__Exercise requirements__.
Count the lines of the data that have the word "work", then report the number without anything else.

Collected data entries:
◆ ◆ ◆ ◆ ◆ ◆ ◆

Properties predicted by machine learning for materials that may not exist.

We ran ML-r2SCAN meta-GGA on the (31-2) surface plane of monoclinic Sc3FeSi3 [C2/m] and found that its work function is 3.9 eV.

We ran ML-r2SCAN meta-GGA on Hg3AsS4Br [P63mc] and found that its static dielectric constant is 16.

When β-AlIn0.25Ga0.75O3/β-Al1.5In0.5O3, coherently strained to (001)-oriented β-AlGaO3 is calculated with an ML model of a dielectric-dependent hybrid+SOC (remark: this method failed a lab check), the hole barrier from the first layer into the second is 0.1 eV.

We ran ML-r2SCAN meta-GGA on the (321) surface plane of cubic Sr4MnSn3O12 [Im-3m] (from the bulk band edges) and found that its ionization potential is 5.9 eV.

When the (102) surface plane of tetragonal ScGeSe [P4/nmm] is calculated with an ML model of the study of adsorption in HSE06+D4 (starting from r2SCAN+rVV10's structures), the adsorption energy of H by HSE06+D4 is -0.1 eV.

We ran ML-r2SCAN meta-GGA on SrLa3ZnGa4NiPd2 [R3m] and found that its bulk modulus is 62 GPa.

When a VN (100) [Fm-3m]/Sr3SiO5 (100) [P4/ncc] stack is calculated with ML-r2SCAN+rVV10 (remark: this method failed a lab check), the work of separation is 0.8 J/m².

When a neutral Ti vacancy defect (v_Ti) in tetragonal TiWO4 [P4212] (Ti-rich growth conditions) is calculated with ML-r2SCAN+U, the formation energy is 5.0 eV.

◆ ◆ ◆ ◆ ◆ ◆ ◆

__Result__.
2